*EXERCISE BRIEF*. Print each line from the start of the records below up through the line where "Ti 0 3.302 0.247" is found, exactly as given.

=== RECORDS PROVIDED ===

Relaxed point defects in ScGaO3 (P63cm)

Each is one defect in a periodic cell, named by the atoms that it adds and removes. Nearby atoms may have rearranged, and its site needn't be the most stable one. Unless it was free, the lattice is the bulk crystal's, which may come from another functional.

Ti in place of one Sc atom (Ga18O54Sc17Ti, atomic moments summing to 0.9 μB), relaxed in r2SCAN:
90
Lattice="8.579 4.9531 0 0 9.9061 0 0 0 11.5071" pbc="T T T"
Ti 0 3.302 0.247
Sc 5.719 3.302 0.443
Sc 2.86 8.255 0.435
Sc 2.851 1.656 0.456
Sc 5.729 6.608 0.456
Sc 8.578 11.546 0.456
O 1.868 3.439 1.201
O 4.595 4.943 1.214
O 1.984 6.461 1.207
O 7.765 6.57 1.201
O 4.852 8.393 1.207
O 7.527 9.803 1.2
O 1.743 9.909 1.207
O 4.859 11.413 1.214
O 7.703 13.361 1.214
O 2.862 1.665 2.858
O 5.732 6.59 2.857
O 2.86 8.253 2.87
O 8.563 11.55 2.858
O 5.718 13.205 2.885
Ga 1.885 3.303 3.127
Ga 4.766 4.949 3.137
Ga 1.895 6.607 3.13
Ga 7.638 6.62 3.127
Ga 4.768 8.241 3.13
Ga 1.915 9.911 3.13
Ga 7.634 9.885 3.127
Ga 4.767 11.556 3.137
Ga 7.623 13.207 3.137
O 0 3.301 3.186
O 0.004 0.003 3.417
O 2.852 4.953 3.417
O 5.721 9.897 3.418
O 1.892 3.156 5.048
O 4.924 4.954 5.031
O 1.816 6.748 5.023
O 7.507 6.689 5.048
O 4.686 8.104 5.024
O 2.076 9.911 5.023
O 7.758 9.967 5.049
O 4.686 11.693 5.031
O 7.546 13.069 5.031
Sc 2.865 4.951 5.742
Sc 5.717 9.911 5.742
Sc 8.575 14.854 5.742
Sc 0 3.302 6.097
Sc 2.868 1.655 6.202
Sc 5.719 3.302 6.192
Sc 5.719 6.594 6.202
Sc 2.859 8.254 6.183
Sc 8.571 11.561 6.202
O 0.87 1.518 6.944
O 1.109 4.947 6.943
O 6.6 8.392 6.944
O 3.754 3.447 6.984
O 6.828 4.931 6.984
O 3.723 6.469 6.97
O 0.882 8.399 6.97
O 3.974 9.895 6.971
O 6.576 11.433 6.984
O 2.861 1.652 8.637
O 0.001 3.303 8.624
O 0 6.606 8.638
O 5.72 6.604 8.638
O 5.72 3.303 8.704
O 2.861 8.256 8.663
Ga 0.951 1.658 8.857
Ga 3.814 3.3 8.903
Ga 0.95 4.949 8.857
Ga 6.669 4.954 8.903
Ga 3.815 6.608 8.894
Ga 0.956 8.253 8.894
Ga 6.679 8.255 8.858
Ga 3.809 9.907 8.894
Ga 6.675 11.56 8.903
O 0.004 0.005 9.191
O 2.855 4.956 9.191
O 5.721 9.902 9.191
O 1.035 1.804 10.763
O 3.869 3.161 10.809
O 0.779 4.947 10.763
O 6.523 4.972 10.809
O 3.902 6.741 10.794
O 1.027 8.108 10.794
O 6.764 8.106 10.763
O 3.649 9.914 10.793
O 6.765 11.676 10.809
Sc 0.006 0.006 11.502
Sc 2.852 4.955 11.502
Sc 5.722 9.898 11.502

Ti in place of one Sc atom (Ga18O54Sc17Ti, charge -1), loosely relaxed in r2SCAN:
90
Lattice="8.579 4.9531 0 0 9.9061 0 0 0 11.5071" pbc="T T T"
Ti 0.001 3.302 0.251
Sc 5.719 3.302 0.444
Sc 2.859 8.254 0.436
Sc 2.843 1.662 0.457
Sc 5.737 6.613 0.457
Sc 8.577 11.541 0.458
O 1.827 3.438 1.198
O 4.592 4.945 1.198
O 1.981 6.457 1.192
O 7.785 6.602 1.197
O 4.856 8.396 1.192
O 7.546 9.771 1.197
O 1.74 9.911 1.191
O 4.859 11.409 1.199
O 7.706 13.363 1.201
O 2.865 1.669 2.849
O 5.735 6.588 2.847
O 5.72 3.302 2.874
O 2.862 8.255 2.856
O 8.557 11.551 2.851
Ga 1.882 3.305 3.137
Ga 4.765 4.951 3.134
Ga 1.893 6.607 3.126
Ga 7.643 6.624 3.136
Ga 4.773 8.241 3.125
Ga 1.914 9.915 3.125
Ga 7.636 9.883 3.137
Ga 4.768 11.558 3.135
Ga 7.625 13.209 3.136
O 8.578 8.257 3.181
O 2.856 4.957 3.421
O 0.006 9.907 3.424
O 5.721 9.9 3.423
O 4.928 4.951 5.036
O 1.814 6.752 5.024
O 4.683 8.099 5.023
O 2.083 9.909 5.025
O 4.685 11.695 5.034
O 7.543 13.066 5.036
O 1.899 3.156 5.06
O 7.505 6.682 5.058
O 7.755 9.971 5.06
Sc 2.865 4.955 5.746
Sc 5.715 9.91 5.746
Sc 8.578 14.853 5.746
Sc 0 3.302 6.093
Sc 5.719 3.302 6.194
Sc 5.717 6.592 6.203
Sc 2.859 8.255 6.182
Sc 2.869 11.56 6.204
Sc 8.57 11.564 6.203
O 0.872 1.516 6.933
O 1.109 4.952 6.933
O 6.596 8.391 6.932
O 3.755 3.45 6.981
O 6.829 4.929 6.981
O 3.721 6.471 6.965
O 0.884 8.401 6.963
O 3.974 9.894 6.966
O 6.572 11.434 6.981
O 2.86 1.65 8.64
O 0.001 3.299 8.603
O 0 6.606 8.642
O 5.719 6.602 8.644
O 5.717 3.3 8.713
O 2.858 8.254 8.667
Ga 0.946 4.942 8.85
Ga 0.947 1.659 8.851
Ga 3.809 3.3 8.905
Ga 6.672 4.955 8.905
Ga 3.816 6.607 8.895
Ga 0.955 8.25 8.892
Ga 6.683 8.256 8.85
Ga 3.807 9.905 8.894
Ga 6.676 11.555 8.906
O 2.852 4.959 9.206
O 0.009 9.906 9.204
O 5.716 9.898 9.205
O 1.016 1.837 10.766
O 3.866 3.159 10.822
O 0.756 4.913 10.765
O 6.526 4.977 10.822
O 3.907 6.74 10.807
O 1.024 8.104 10.805
O 6.808 8.106 10.767
O 3.648 9.921 10.805
O 6.769 11.675 10.823
Sc 0.006 0.014 11.503
Sc 2.842 4.949 11.503
Sc 5.731 9.891 11.503

Ta in place of one Sc atom (Ga18O54Sc17Ta, charge +2), loosely relaxed in r2SCAN:
90
Lattice="8.579 4.9531 0 0 9.9061 0 0 0 11.5071" pbc="T T T"
Sc 2.859 4.952 0.004
Sc 5.696 6.628 0.463
Sc 2.894 8.247 0.464
Sc 8.564 8.288 0.463
Sc 8.564 11.524 0.463
Sc 2.895 11.562 0.464
Sc 5.696 13.181 0.462
O 1.973 3.419 1.191
O 4.628 4.951 1.191
O 7.768 6.356 1.185
O 1.972 6.485 1.191
O 4.846 8.394 1.219
O 1.618 9.904 1.183
O 7.461 9.905 1.218
O 4.848 11.415 1.218
O 7.768 13.454 1.189
O 5.742 6.609 2.846
O 8.557 8.236 2.846
O 2.852 8.278 2.846
O 2.852 11.529 2.845
O 8.557 11.571 2.846
O 5.742 13.195 2.847
Ga 1.898 3.289 3.126
Ga 4.777 4.949 3.126
Ga 1.897 6.612 3.126
Ga 7.627 6.596 3.157
Ga 4.765 8.254 3.151
Ga 1.898 9.904 3.157
Ga 7.62 9.903 3.151
Ga 4.765 11.551 3.15
Ga 7.627 13.211 3.159
O 2.858 4.951 3.403
O 5.716 9.903 3.44
O 8.577 14.857 3.451
O 1.822 3.157 5.017
O 4.929 4.951 5.018
O 1.822 6.745 5.018
O 7.54 6.748 5.037
O 4.682 8.11 5.036
O 2.072 9.905 5.038
O 7.788 9.905 5.035
O 4.682 11.698 5.035
O 7.54 13.061 5.04
Sc 2.858 4.951 5.745
Sc 8.577 4.952 5.745
Sc 5.718 9.904 5.773
Sc 5.715 6.606 6.188
Sc 2.863 8.253 6.187
Sc 8.575 8.257 6.187
Sc 2.862 11.555 6.187
Sc 8.574 11.55 6.188
Sc 5.715 13.202 6.187
O 0.87 1.508 6.966
O 3.734 3.434 6.978
O 1.106 4.951 6.978
O 6.835 4.951 6.964
O 3.733 6.468 6.978
O 0.87 8.395 6.963
O 6.596 8.384 6.99
O 3.962 9.904 6.99
O 6.595 11.424 6.991
O 2.849 1.655 8.698
O 0.008 3.295 8.699
O 5.719 3.313 8.698
O 0.008 6.609 8.697
O 5.719 6.591 8.696
O 2.848 8.249 8.697
Ga 0.959 1.662 8.849
Ga 6.658 4.952 8.847
Ga 0.958 8.243 8.847
Ga 3.81 3.303 8.894
Ga 0.954 4.952 8.894
Ga 3.81 6.601 8.894
Ga 6.673 8.249 8.906
Ga 3.806 9.904 8.906
Ga 6.674 11.561 8.908
O -0.001 0 9.244
O 2.858 4.952 9.222
O 5.717 9.905 9.228
O 0.962 1.666 10.809
O 3.896 3.153 10.812
O 0.781 4.952 10.812
O 6.649 4.952 10.806
O 3.897 6.75 10.812
O 6.759 8.099 10.821
O 0.962 8.236 10.806
O 3.632 9.903 10.821
O 6.759 11.708 10.822
Ta 8.572 4.948 11.468
Sc 5.717 9.904 11.5

Ru in place of one Sc atom (Ga18O54RuSc17, charge -1), loosely relaxed in r2SCAN:
90
Lattice="8.579 4.9531 0 0 9.9061 0 0 0 11.5071" pbc="T T T"
Sc 0.007 0.038 0.011
Sc 2.822 4.937 0.01
Sc 5.749 9.88 0.009
Ru 0.001 3.3 0.26
Sc 2.86 8.252 0.432
Sc 2.818 1.671 0.467
Sc 5.72 3.302 0.454
Sc 0.001 6.553 0.466
Sc 5.761 6.631 0.467
O 1.94 3.462 1.248
O 4.606 4.949 1.223
O 1.988 6.471 1.226
O 7.754 6.49 1.248
O 4.836 8.391 1.227
O 7.462 9.849 1.247
O 1.753 9.896 1.227
O 4.85 11.419 1.223
O 7.704 13.347 1.224
O 2.856 1.654 2.89
O 5.728 6.601 2.888
O 2.86 8.251 2.906
O 8.573 11.546 2.889
O 5.719 13.206 2.905
Ga 1.885 3.306 3.138
Ga 4.768 4.955 3.138
Ga 1.9 6.605 3.145
Ga 7.643 6.617 3.137
Ga 4.765 8.245 3.145
Ga 1.913 9.904 3.145
Ga 7.628 9.881 3.136
Ga 4.761 11.556 3.139
Ga 7.628 13.2 3.139
O -0.001 3.3 3.265
O 2.86 4.961 3.451
O 0.009 9.897 3.452
O 5.708 9.899 3.451
O 4.925 4.955 5.039
O 1.816 6.749 5.043
O 4.684 8.101 5.043
O 2.078 9.909 5.043
O 4.684 11.694 5.04
O 7.547 13.067 5.041
O 1.918 3.158 5.064
O 7.496 6.663 5.062
O 7.742 9.987 5.063
Sc 2.867 4.951 5.756
Sc 5.714 9.912 5.755
Sc 8.575 14.851 5.756
Sc 0 3.301 6.059
Sc 5.719 3.301 6.197
Sc 5.717 6.589 6.215
Sc 2.859 8.253 6.203
Sc 2.872 11.562 6.215
Sc 8.567 11.564 6.215
O 0.87 1.527 6.943
O 1.1 4.941 6.942
O 6.608 8.387 6.941
O 3.762 3.449 6.986
O 6.827 4.923 6.987
O 3.717 6.467 6.979
O 0.884 8.404 6.978
O 3.978 9.889 6.978
O 6.569 11.437 6.987
O 0 3.301 8.617
O 5.711 6.594 8.616
O 2.874 11.554 8.614
O 8.575 11.57 8.615
O 5.72 3.303 8.695
O 2.86 8.255 8.658
Ga 0.954 1.663 8.86
Ga 3.815 3.295 8.908
Ga 0.942 4.946 8.859
Ga 6.666 4.955 8.908
Ga 3.811 6.601 8.907
Ga 6.683 8.249 8.858
Ga 0.952 8.258 8.906
Ga 3.816 9.905 8.906
Ga 6.678 11.562 8.908
O 2.856 4.944 9.184
O 8.573 4.961 9.185
O 5.728 9.908 9.184
O 1.105 1.751 10.74
O 0.79 5.029 10.738
O 6.685 8.078 10.739
O 3.879 3.162 10.807
O 6.521 4.966 10.807
O 3.891 6.732 10.798
O 1.025 8.119 10.797
O 3.659 9.908 10.798
O 6.758 11.681 10.807

Ru in place of one Sc atom (Ga18O54RuSc17, charge +1, atomic moments summing to 2 μB), loosely relaxed in r2SCAN:
90
Lattice="8.579 4.9531 0 0 9.9061 0 0 0 11.5071" pbc="T T T"
Sc 2.865 4.967 0.002
Sc 0.009 9.892 0.004
Sc 5.704 9.902 0.001
Ru 0 3.301 0.263
Sc 2.858 8.253 0.446
Sc 5.72 13.207 0.448
Sc 0 6.611 0.469
Sc 5.712 6.598 0.47
Sc 2.866 11.552 0.47
O 1.792 3.441 1.213
O 4.588 4.938 1.215
O 1.977 6.456 1.2
O 7.804 6.633 1.212
O 4.859 8.389 1.199
O 7.563 9.736 1.211
O 1.743 9.916 1.199
O 4.866 11.407 1.215
O 7.703 13.369 1.217
O 2.865 1.682 2.836
O 5.746 6.579 2.835
O 8.547 11.544 2.836
O 2.861 8.253 2.854
O 5.719 13.205 2.877
Ga 4.767 4.944 3.148
Ga 1.891 6.604 3.13
Ga 4.773 8.239 3.13
Ga 1.915 9.917 3.129
Ga 4.771 11.558 3.148
Ga 7.62 13.209 3.148
Ga 1.882 3.302 3.155
Ga 7.639 6.624 3.154
Ga 7.638 9.884 3.155
O -0.001 3.301 3.301
O 0.002 0.009 3.406
O 2.85 4.948 3.406
O 5.728 9.897 3.406
O 4.918 4.953 5.036
O 1.814 6.747 5.018
O 4.688 8.103 5.018
O 2.076 9.913 5.017
O 4.687 11.686 5.036
O 7.55 13.074 5.036
O 1.936 3.156 5.061
O 7.485 6.65 5.061
O 7.736 10.004 5.062
Sc 2.868 4.955 5.759
Sc 5.712 9.911 5.76
Sc 8.576 14.848 5.759
Sc 0.001 3.301 6.012
Sc 5.716 6.59 6.214
Sc 2.859 8.254 6.178
Sc 2.871 11.559 6.215
Sc 8.568 11.565 6.215
Sc 5.719 13.206 6.199
O 0.867 1.531 6.934
O 1.098 4.938 6.934
O 6.614 8.385 6.933
O 3.764 3.444 7.006
O 6.82 4.922 7.007
O 3.722 6.474 6.984
O 0.888 8.396 6.983
O 3.969 9.89 6.984
O 6.571 11.442 7.008
O 0 3.302 8.638
O 2.847 1.649 8.669
O 0.006 6.594 8.671
O 5.723 6.613 8.671
O 2.86 8.254 8.696
Ga 0.938 1.666 8.835
O 5.718 3.301 8.766
Ga 0.947 4.933 8.835
Ga 6.692 8.258 8.835
Ga 3.807 3.299 8.917
Ga 6.672 4.956 8.917
Ga 3.813 6.61 8.898
Ga 0.958 8.25 8.897
Ga 3.806 9.903 8.898
Ga 6.676 11.553 8.917
O 0.018 0.014 9.22
O 2.838 4.962 9.219
O 5.721 9.882 9.22
O 1.007 1.854 10.777
O 3.846 3.166 10.835
O 0.748 4.898 10.776
O 6.538 4.987 10.835
O 3.912 6.734 10.809
O 1.018 8.103 10.807
O 6.821 8.103 10.776
O 3.648 9.926 10.809
O 6.771 11.653 10.835

Ru in place of one Sc atom (Ga18O54RuSc17, charge +3, atomic moments summing to 1.9 μB), loosely relaxed in r2SCAN:
90
Lattice="8.579 4.9531 0 0 9.9061 0 0 0 11.5071" pbc="T T T"
Sc 2.858 4.952 0.009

===

*ANSWER BOX*.
Relaxed point defects in ScGaO3 (P63cm)

Each is one defect in a periodic cell, named by the atoms that it adds and removes. Nearby atoms may have rearranged, and its site needn't be the most stable one. Unless it was free, the lattice is the bulk crystal's, which may come from another functional.

Ti in place of one Sc atom (Ga18O54Sc17Ti, atomic moments summing to 0.9 μB), relaxed in r2SCAN:
90
Lattice="8.579 4.9531 0 0 9.9061 0 0 0 11.5071" pbc="T T T"
Ti 0 3.302 0.247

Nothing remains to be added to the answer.